All lines with the word "near" must be pulled from the entries below.

-- MATERIAL FOR THE TASK follows --

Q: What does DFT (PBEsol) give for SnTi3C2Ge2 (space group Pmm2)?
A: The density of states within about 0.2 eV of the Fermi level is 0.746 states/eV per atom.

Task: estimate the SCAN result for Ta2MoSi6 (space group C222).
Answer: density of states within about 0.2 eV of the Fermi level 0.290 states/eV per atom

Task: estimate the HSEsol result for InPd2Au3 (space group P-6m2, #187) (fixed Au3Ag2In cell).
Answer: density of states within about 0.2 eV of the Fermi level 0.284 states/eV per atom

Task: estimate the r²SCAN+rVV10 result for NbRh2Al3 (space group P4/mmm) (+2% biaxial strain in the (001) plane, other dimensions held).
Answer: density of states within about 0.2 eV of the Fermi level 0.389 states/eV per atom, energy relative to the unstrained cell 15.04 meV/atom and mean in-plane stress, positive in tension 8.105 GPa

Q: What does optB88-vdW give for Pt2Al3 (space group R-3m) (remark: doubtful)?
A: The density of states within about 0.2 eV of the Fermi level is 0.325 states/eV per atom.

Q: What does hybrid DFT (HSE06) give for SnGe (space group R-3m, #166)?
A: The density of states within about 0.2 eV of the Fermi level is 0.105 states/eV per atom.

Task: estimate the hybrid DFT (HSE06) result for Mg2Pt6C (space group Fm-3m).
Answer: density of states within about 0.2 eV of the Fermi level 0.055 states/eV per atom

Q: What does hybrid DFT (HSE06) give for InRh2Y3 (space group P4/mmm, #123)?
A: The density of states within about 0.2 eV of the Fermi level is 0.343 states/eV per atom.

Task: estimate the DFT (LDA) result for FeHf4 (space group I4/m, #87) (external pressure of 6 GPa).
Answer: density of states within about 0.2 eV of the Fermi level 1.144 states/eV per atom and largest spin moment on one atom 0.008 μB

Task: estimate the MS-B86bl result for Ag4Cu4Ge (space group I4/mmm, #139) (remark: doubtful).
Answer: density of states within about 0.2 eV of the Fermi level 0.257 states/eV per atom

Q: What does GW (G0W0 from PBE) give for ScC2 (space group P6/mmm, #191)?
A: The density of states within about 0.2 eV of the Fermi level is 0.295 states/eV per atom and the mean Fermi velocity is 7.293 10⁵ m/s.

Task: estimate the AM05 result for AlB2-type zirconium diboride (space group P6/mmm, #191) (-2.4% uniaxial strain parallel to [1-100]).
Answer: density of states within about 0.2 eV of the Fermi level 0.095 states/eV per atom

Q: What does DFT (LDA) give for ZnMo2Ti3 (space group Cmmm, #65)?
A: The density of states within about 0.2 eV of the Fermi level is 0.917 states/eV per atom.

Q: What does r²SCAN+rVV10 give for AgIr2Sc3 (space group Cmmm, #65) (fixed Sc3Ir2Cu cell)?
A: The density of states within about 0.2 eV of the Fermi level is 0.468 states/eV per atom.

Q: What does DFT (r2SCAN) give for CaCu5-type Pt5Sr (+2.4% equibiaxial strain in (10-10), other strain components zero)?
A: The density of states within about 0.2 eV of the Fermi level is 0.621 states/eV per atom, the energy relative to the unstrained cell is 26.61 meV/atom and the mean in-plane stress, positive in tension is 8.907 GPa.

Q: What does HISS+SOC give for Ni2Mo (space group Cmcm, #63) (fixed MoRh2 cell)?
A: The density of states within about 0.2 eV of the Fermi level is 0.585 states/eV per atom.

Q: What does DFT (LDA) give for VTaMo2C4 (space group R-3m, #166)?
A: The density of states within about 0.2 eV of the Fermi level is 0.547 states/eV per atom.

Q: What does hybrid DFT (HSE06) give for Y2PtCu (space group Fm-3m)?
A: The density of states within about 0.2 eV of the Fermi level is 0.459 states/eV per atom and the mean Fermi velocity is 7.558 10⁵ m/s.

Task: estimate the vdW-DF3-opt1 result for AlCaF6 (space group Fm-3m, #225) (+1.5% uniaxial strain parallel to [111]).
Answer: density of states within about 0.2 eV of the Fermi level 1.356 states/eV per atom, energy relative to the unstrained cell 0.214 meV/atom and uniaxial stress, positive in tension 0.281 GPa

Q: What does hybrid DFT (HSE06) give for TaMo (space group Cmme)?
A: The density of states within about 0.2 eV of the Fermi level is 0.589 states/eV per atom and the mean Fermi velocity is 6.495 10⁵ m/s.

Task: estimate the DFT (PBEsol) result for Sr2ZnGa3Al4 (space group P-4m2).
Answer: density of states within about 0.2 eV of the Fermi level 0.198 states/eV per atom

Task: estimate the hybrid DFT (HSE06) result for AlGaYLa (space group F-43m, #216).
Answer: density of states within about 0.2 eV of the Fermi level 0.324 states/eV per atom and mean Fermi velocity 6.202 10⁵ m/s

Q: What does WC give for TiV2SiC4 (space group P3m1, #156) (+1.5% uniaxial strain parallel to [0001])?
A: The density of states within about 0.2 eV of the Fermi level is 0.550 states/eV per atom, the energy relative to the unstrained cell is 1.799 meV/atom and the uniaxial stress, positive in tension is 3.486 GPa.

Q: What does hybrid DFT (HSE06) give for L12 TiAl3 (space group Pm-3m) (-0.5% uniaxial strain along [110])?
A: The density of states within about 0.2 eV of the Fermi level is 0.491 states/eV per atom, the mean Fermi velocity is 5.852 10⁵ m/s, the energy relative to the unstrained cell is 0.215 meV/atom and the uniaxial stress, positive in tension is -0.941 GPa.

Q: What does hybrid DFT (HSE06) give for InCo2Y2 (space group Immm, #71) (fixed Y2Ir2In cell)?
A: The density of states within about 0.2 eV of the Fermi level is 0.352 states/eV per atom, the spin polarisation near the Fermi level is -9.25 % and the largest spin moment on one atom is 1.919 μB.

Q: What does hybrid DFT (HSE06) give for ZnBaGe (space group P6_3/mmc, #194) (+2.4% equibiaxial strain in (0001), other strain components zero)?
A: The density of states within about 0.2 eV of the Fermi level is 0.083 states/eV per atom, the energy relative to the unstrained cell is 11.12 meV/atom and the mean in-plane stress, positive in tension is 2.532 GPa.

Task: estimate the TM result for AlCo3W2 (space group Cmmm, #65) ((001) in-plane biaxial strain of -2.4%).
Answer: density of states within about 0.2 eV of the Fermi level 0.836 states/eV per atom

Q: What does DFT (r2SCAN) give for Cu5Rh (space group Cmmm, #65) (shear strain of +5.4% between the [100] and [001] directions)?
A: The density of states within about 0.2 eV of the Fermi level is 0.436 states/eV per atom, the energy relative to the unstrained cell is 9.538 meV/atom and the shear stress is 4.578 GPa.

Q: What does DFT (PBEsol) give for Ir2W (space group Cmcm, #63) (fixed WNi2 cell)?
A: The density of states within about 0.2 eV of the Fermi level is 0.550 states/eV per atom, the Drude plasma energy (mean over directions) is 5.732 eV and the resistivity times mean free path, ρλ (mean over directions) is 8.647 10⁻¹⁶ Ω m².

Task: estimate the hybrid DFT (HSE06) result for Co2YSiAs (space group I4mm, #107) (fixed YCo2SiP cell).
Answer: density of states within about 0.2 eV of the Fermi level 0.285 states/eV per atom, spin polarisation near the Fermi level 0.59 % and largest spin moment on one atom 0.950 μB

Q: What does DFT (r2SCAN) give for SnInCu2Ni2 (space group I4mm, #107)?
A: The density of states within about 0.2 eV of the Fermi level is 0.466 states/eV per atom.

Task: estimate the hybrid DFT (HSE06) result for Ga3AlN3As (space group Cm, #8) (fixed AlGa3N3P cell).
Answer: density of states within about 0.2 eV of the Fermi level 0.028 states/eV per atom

-- MATERIAL FOR THE TASK concluded --

**RESPONSE BOX**.
A: The density of states within about 0.2 eV of the Fermi level is 0.352 states/eV per atom, the spin polarisation near the Fermi level is -9.25 % and the largest spin moment on one atom is 1.919 μB.
Answer: density of states within about 0.2 eV of the Fermi level 0.285 states/eV per atom, spin polarisation near the Fermi level 0.59 % and largest spin moment on one atom 0.950 μB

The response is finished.